- Task details -
Your answer must consist of exactly the lines below, starting with the line with "- ScBiSb₂Se₂Te₄, sheet, +3%" and going on through the line with "crystal; system; theory; remark; result", and nothing else.

Source data:
Calculations on substitutional Pd on the W site in freestanding 2H-WSe₂ monolayer with rev-vdW-DF2 (remark: a lower bound, as the guest's own compounds aren't counted; not checked against measurements) yield a formation energy when neutral (W-rich, with Pd from fcc Pd) of 3.60 eV and a formation energy when neutral (Se-rich, with Pd from fcc Pd) of 2.11 eV.
With rev-vdW-DF2, we obtain for substitutional Ga on the Mo site in freestanding 2H-MoS₂ monolayer (remark: a lower bound, as the guest's own compounds aren't counted; not checked against measurements) a formation energy when neutral (Mo-rich, with Ga from solid Ga) of 4.91 eV and a formation energy when neutral (S-rich, with Ga from solid Ga) of 2.24 eV.
Calculations on substitutional Ir on the W site in freestanding 2H-WS₂ monolayer with r2SCAN+rVV10 (remark: a lower bound, as the guest's own compounds aren't counted; not checked against measurements) yield a formation energy when neutral (W-rich, with Ir from fcc Ir) of 4.21 eV and a formation energy when neutral (S-rich, with Ir from fcc Ir) of 1.66 eV.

First-principles data

- tetragonal Ag₅FCl₄ (space group I4/mmm), +2% biaxial strain parallel to (100): PBEsol energy relative to the unstrained cell 2.352 meV/atom, mean in-plane stress, positive in tension 0.963 GPa
- tetragonal CdSnSb₂ (space group I4̄2d), (001) biaxial strain, ε∥ = +1.5%, ε⊥ = 0: r²SCAN energy relative to the unstrained cell 4.143 meV/atom, mean in-plane stress, positive in tension 1.322 GPa
- Ga4AlAs5 (space group Cm), +2% uniaxial strain along [010], other dimensions held: GFN1-xTB (tight binding) energy relative to the unstrained cell 2.690 meV/atom, uniaxial stress, positive in tension 1.836 GPa
- CoNbS₄, sheet, uniaxial strain of +1% parallel to the shortest primitive vector: PBE energy relative to the unstrained cell 0.745 meV/atom, uniaxial stress, positive in tension 0.933 N/m
- beta-tridymite silica, uniaxial strain ∥ [0001]: +1.6%: PET-OMAD-S (machine-learned potential) energy relative to the unstrained cell 2.680 meV/atom, uniaxial stress, positive in tension 3.150 GPa
- hexagonal MoNbN₂ (space group P6̄m2), shear strain of +3.38% between the [0001] and [112̄0] directions: PET-MAD-S 1.6 (machine-learned potential) energy relative to the unstrained cell 5.414 meV/atom, shear stress 4.980 GPa
- anhydrite (CaSO4) (space group Cmcm), +0.5% biaxial strain in the (100) plane: PET-OMAD-S (machine-learned potential) energy relative to the unstrained cell 0.316 meV/atom, mean in-plane stress, positive in tension 0.801 GPa
- double perovskite strontium magnesium tungstate (space group I4/m), +2% biaxial strain parallel to (001): PET-OMat-S (machine-learned potential) energy relative to the unstrained cell 6.635 meV/atom, mean in-plane stress, positive in tension 3.984 GPa
- Ni3Au (space group Imm2), +1.5% biaxial strain in the (010) plane, other dimensions held: EAM (force field) energy relative to the unstrained cell 5.188 meV/atom, mean in-plane stress, positive in tension 4.161 GPa
- W2MoSi6 (space group C222), +3% biaxial strain in the (001) plane: PBE energy relative to the unstrained cell 27.55 meV/atom, mean in-plane stress, positive in tension 10.28 GPa
- tetragonal ordered LuSc₀.₅In₀.₅N₂ (space group I4̄m2), -1.5% biaxial strain parallel to (110): PBEsol energy relative to the unstrained cell 7.890 meV/atom, mean in-plane stress, positive in tension -6.462 GPa
- tetragonal ordered SnS₀.₂Te₀.₈ (space group I4/mmm), +1% biaxial strain parallel to (001): PET-OMAD-S (machine-learned potential) energy relative to the unstrained cell 2.186 meV/atom, mean in-plane stress, positive in tension 1.167 GPa
- hexagonal strontium digallide (SrGa₂) (space group P6/mmm), uniaxial strain ∥ [11̄00]: -3%: r²SCAN (remark: doubtful) energy relative to the unstrained cell 10.03 meV/atom
- ScBiSb₂Se₂Te₄, sheet, +3% uniaxial strain along the shortest lattice vector, other dimensions fixed: PET-MAD-S 1.6+D3(BJ) (machine-learned potential) energy relative to the unstrained cell 4.784 meV/atom, uniaxial stress, positive in tension 1.620 N/m
- orthorhombic Ru₃IrO₈ (space group Cmmm), -2% biaxial strain parallel to (010): GFN1-xTB (tight binding) energy relative to the unstrained cell 8.518 meV/atom, mean in-plane stress, positive in tension -6.151 GPa
- tetragonal ordered ZnSe₀.₅S₀.₅ (space group P4̄m2), +1% biaxial strain parallel to (001): PBEsol energy relative to the unstrained cell 0.937 meV/atom, mean in-plane stress, positive in tension 0.795 GPa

Simulation summary

crystal; system; theory; remark; result
freestanding (1̄01)-oriented monoclinic ZrO₂ (P21/c) thin film with a thickness of 8 cation layers; at -1.5% biaxial strain, bare; r2SCAN+rVV10; not checked against measurements; "surface formation energy (mean of both faces, relative to the equally strained crystal) 1.68 J/m^2; total energy minus that of the strain-free bulk P21/c structure 467.8 meV per cation; energy of the equally strained parent crystal relative to the unstrained bulk monoclinic (P21/c) phase 16.8 meV per cation; abs. face-to-face vacuum-level offset 0.00 eV"
freestanding (1̄11)-oriented monoclinic HfO₂ (P21/c) thin film with a thickness of 5 cation layers; with 1 × (O replaced by 2 F) on each face per 44 Å² cell; r2SCAN on r2SCAN+rVV10 geometries; not checked against measurements; "surface formation energy (mean of both faces, relative to the crystal and free HF and H2O at 0 K) 0.35 J/m^2; E_rel w.r.t. bulk monoclinic P21/c, HF(g) and H₂O(g) at 0 K 94.3 meV per cation; ΔE_rxn per O exchanged for 2 F (clean-slab reference, HF consumed, H₂O formed, negative if favored) -2.490 eV; abs. face-to-face vacuum-level offset 0.00 eV"
a free-standing (101) film of 5 cation layers cut from tetragonal (P42/nmc) Hf0.5Zr0.5O2; indexed on a 3.6 × 3.6 × 5.2 Å cell, Hf and Zr in alternate planes, with 6 H2O taken up on each face per 45 Å² cell; LDA on r2SCAN+rVV10 geometries; the same calculation in r2SCAN+rVV10 missed its lab check; "surface formation energy (mean of both faces, relative to the crystal and free H2O at 0 K) -1.46 J/m^2; total-energy change on adsorption per H₂O added to the pristine slab (negative if stabilizing) -1.362 eV"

compound & space group & measured & method & formation energy [eV atom⁻¹] \\
\hline
C24 Hg4 K4 Sr1 & P6/mmm & - & PBEsol & -0.10 \\
B1 Ca1 Li1 & Pnma & - & r2SCAN & -0.05 \\
Br7 Li3 Pd2 & P-1 & - & r²SCAN+rVV10 & -1.00 \\
CdUO4 & R-3m & - & r2SCAN & -2.64 \\
RbNbO3 & R3m & - & r2SCAN & -2.70 \\
Ag1 Ge1 Li2 & R-3m & - & r²SCAN+rVV10 & -0.32 \\
mercury difluoride & Pnma & HgF2 (Fm-3m): formation enthalpy = -418 kJ/mol (298 K) & r²SCAN+D4 & -1.63 \\
Ba1 Ca1 P2 & R-3m & - & r2SCAN & -0.84 \\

Simulation summary

unsupported (100) nanosheet comprising 6 cationic layers of m-ZrO2 (P21/c), surface loading of 1 H2O for every 28 Å² of each face by HSE06 on r2SCAN+rVV10 geometries (remark: not checked against measurements; sensitive to the arrangement of H; the k-mesh can miss a band edge) → electron affinity (from the bulk band edge, mean of both faces) 2.46 eV
a free-standing (-101) film of 7 cation layers cut from monoclinic (P21/c) Hf0.5Zr0.5O2, Hf and Zr in alternate planes, bare by one-shot HSE06 on r2SCAN+rVV10 orbitals and geometries (remark: not checked against measurements; the k-mesh can miss a band edge) → electron affinity (from the bulk band edge, mean of both faces) 1.99 eV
{"compound": "MgZn3SSe3", "space_group": "P3m1", "method": "r2SCAN meta-GGA", "remark": "without LO-TO splitting", "highest zone-center phonon frequency [cm-1]": 339}
{"compound": "Zr3Rh", "space_group": "Pm-3n", "method": "SevenNet-0 (machine-learned potential)", "remark": "without LO-TO splitting", "highest zone-center phonon frequency [cm-1]": 155}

- Exercise response -
- ScBiSb₂Se₂Te₄, sheet, +3% uniaxial strain along the shortest lattice vector, other dimensions fixed: PET-MAD-S 1.6+D3(BJ) (machine-learned potential) energy relative to the unstrained cell 4.784 meV/atom, uniaxial stress, positive in tension 1.620 N/m
- orthorhombic Ru₃IrO₈ (space group Cmmm), -2% biaxial strain parallel to (010): GFN1-xTB (tight binding) energy relative to the unstrained cell 8.518 meV/atom, mean in-plane stress, positive in tension -6.151 GPa
- tetragonal ordered ZnSe₀.₅S₀.₅ (space group P4̄m2), +1% biaxial strain parallel to (001): PBEsol energy relative to the unstrained cell 0.937 meV/atom, mean in-plane stress, positive in tension 0.795 GPa

Simulation summary

crystal; system; theory; remark; result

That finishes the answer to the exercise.